Searching the material below, find each line that includes the word "glass", and copy it.

····················

Values estimated by a neural network for real and hypothetical materials (not calculations):

Within ML-r2SCAN, GeSb4Al3 (I4/mmm, tetragonal) is found to have an unscreened plasma frequency of 4.97 eV.
FeRuRhGe (F-43m, cubic) was studied in ML-r2SCAN, where its unscreened plasma frequency equals 4.15 eV.
Within ML-r2SCAN, LaLuNb7S4 (P42/mmc, tetragonal) is found to have an unscreened plasma frequency of 3.19 eV.
Sc2RuIrGa4 (Amm2, orthorhombic) was studied in ML-r2SCAN, where its unscreened plasma frequency equals 4.21 eV.
Within ML-r²SCAN+rVV10, CaNi2Bi2 (C222) is found to have an unscreened plasma frequency of 3.87 eV.
Within ML-r2SCAN, Ca5Zn (C2/m, monoclinic) is found to have an unscreened plasma frequency of 3.59 eV.
Within ML-r2SCAN, Fe8In7 (Fm-3m, cubic) is found to have a r2SCAN plasma frequency of 3.80 eV.
Sc12InGa5GePt5 (P4/mmm) was studied in ML-r2SCAN, where its unscreened plasma frequency equals 3.36 eV.
Within ML-r2SCAN, ScMgIr4Ga2 (P4/mmm, tetragonal) is found to have an unscreened plasma frequency of 4.94 eV.
Within ML-r2SCAN, Ra2PtScAu6 (Fm-3m) is found to have an unscreened plasma frequency of 3.98 eV.
Within ML-r2SCAN, Ho4ZnGa6Ge5B (Cm) is found to have an unscreened plasma frequency of 3.82 eV.
Within ML-r2SCAN, LiCu5AgBe3 (P4mm, tetragonal) is found to have an unscreened plasma frequency of 7.24 eV.
Ga2SiO3 (P21, monoclinic) was studied in ML-r2SCAN, where its unscreened plasma frequency equals 2.42 eV.
BaRhZn4 (Pmma, orthorhombic) was studied in ML-r2SCAN, where its unscreened plasma frequency equals 3.84 eV.
Y3CoIn (R-3c, rhombohedral) was studied in ML-r2SCAN, where its unscreened plasma frequency equals 2.19 eV.
Ti5Cr18In6W2 (P-31m, trigonal) was studied in ML-r2SCAN, where its unscreened plasma frequency equals 1.67 eV.
RuIr2Ni (P4/mmm) was studied in ML-r2SCAN, where its unscreened plasma frequency equals 6.95 eV.
Within ML-r2SCAN, Ti4VC4 (I4/m, tetragonal) is found to have an unscreened plasma frequency of 3.10 eV.
Rh2CuZn8 (Immm, orthorhombic) was studied in ML-r2SCAN, where its unscreened plasma frequency equals 5.32 eV.
Within ML-r2SCAN, BaAl6 (Pnma) is found to have an unscreened plasma frequency of 3.61 eV.
Sr2AuAl6Ge4 (I41/a, tetragonal) was studied in ML-r2SCAN, where its unscreened plasma frequency equals 2.99 eV.
CaAcTl2 (Fm-3m, cubic) was studied in ML-r2SCAN, where its unscreened plasma frequency equals 5.04 eV.
Within ML-r2SCAN, parkerite-type Pd3Bi2Se2 is found to have an unscreened plasma frequency of 3.53 eV.
Sr2Pt5In3 (Ibam, orthorhombic) was studied in ML-r2SCAN, where its unscreened plasma frequency equals 3.13 eV.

Estimates, from a fitted model

ML-estimated optical dielectric constant:
La<sub>0.96</sub>Sm<sub>0.04</sub>RhO<sub>3</sub> is 7.6
Pb<sub>0.16</sub>In<sub>0.84</sub>Te is 13.6
H9O11RbSe2Zr is 2.75
Fe<sub>2</sub>S<sub>3</sub>O<sub>8</sub> is 3.07
NaCoH<sub>3</sub> is 6.7
K<sub>6</sub>CaSi<sub>3</sub>F<sub>20</sub> is 1.82
N<sub>6</sub>Zn<sub>2</sub> is 3.37
KCa2I5 is 3.23
Ca<sub>3</sub>ZnTa<sub>2</sub>O<sub>9</sub> is 4.08
TlGa<sub>0.06</sub>In<sub>0.94</sub>Se<sub>2</sub> is 8.4
Si0.75N0.25 (space group Fd-3m) is 9.3
Rh0.08Cr1.92O3 is 6.0
Ge<sub>2</sub>Sb<sub>2</sub>N<sub>4</sub>Se is 7.0
GaFe<sub>0.17</sub>Lu<sub>0.83</sub>Te<sub>3</sub> is 9.8
KCoCl<sub>3</sub> is 2.87
Li<sub>6</sub>Pb<sub>2</sub>O<sub>7</sub> is 4.04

Estimates, from a fitted model

# ML-estimated melting point [K]; ML-estimated enthalpy of formation ΔH_f [eV atom⁻¹]; ML-estimated Debye characteristic temperature [K]; ML-estimated thermal conductivity [W/(m K)]
HgSb2Cl8: 437, -0.9, 146, 0.463
Li2ZnGeTe4: 907, -0.59, 188, 2.25
CsReTe4: 967, -0.34, 110, 1.11
K3AgTeS9: 732, -0.59, 198, 0.63
Sr2FeHgH8: 908, -0.37, 308, 1.37
Cu2NCl: 762, 0.01, 217, 2.27
Cs0.5Rb1.5: 326, -0.02, 50.4, 29.6
CsAu2H3: 548, -0.10, 117, 1.44
GdSi2 [Fd-3m]: 1707, -0.60, 338, 20.7
Rb2LiSb: 902, -0.53, 154, 1.14
Na2Hf3OF12: 1208, -3.9, 325, 1.91
CsAlTe2: 1067, -1.0, 115, 1.03
Mo3Se7F4: 718, -1.1, 185, 2.16
C18H10F3CsO6P4: 564, -0.49, 246, 2.21
In2Sn3Se2: 752, -0.35, 190, 1.26
O7Ta2V: 1869, -2.8, 401, 3.04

| crystal | functional | remark | unrelaxed W_ad [J/m^2] |
|---|---|---|---|
| a-ZrO2–crystalline Cr3Hf interface | ML-DFT-r2SCAN | a learned potential made the glass | 4.2 |
| a-HfO2–Pt3Rh interface | ML-DFT-r2SCAN | a learned potential made the glass | 1.6 |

····················

▸ **Exercise solution**:
| a-ZrO2–crystalline Cr3Hf interface | ML-DFT-r2SCAN | a learned potential made the glass | 4.2 |
| a-HfO2–Pt3Rh interface | ML-DFT-r2SCAN | a learned potential made the glass | 1.6 |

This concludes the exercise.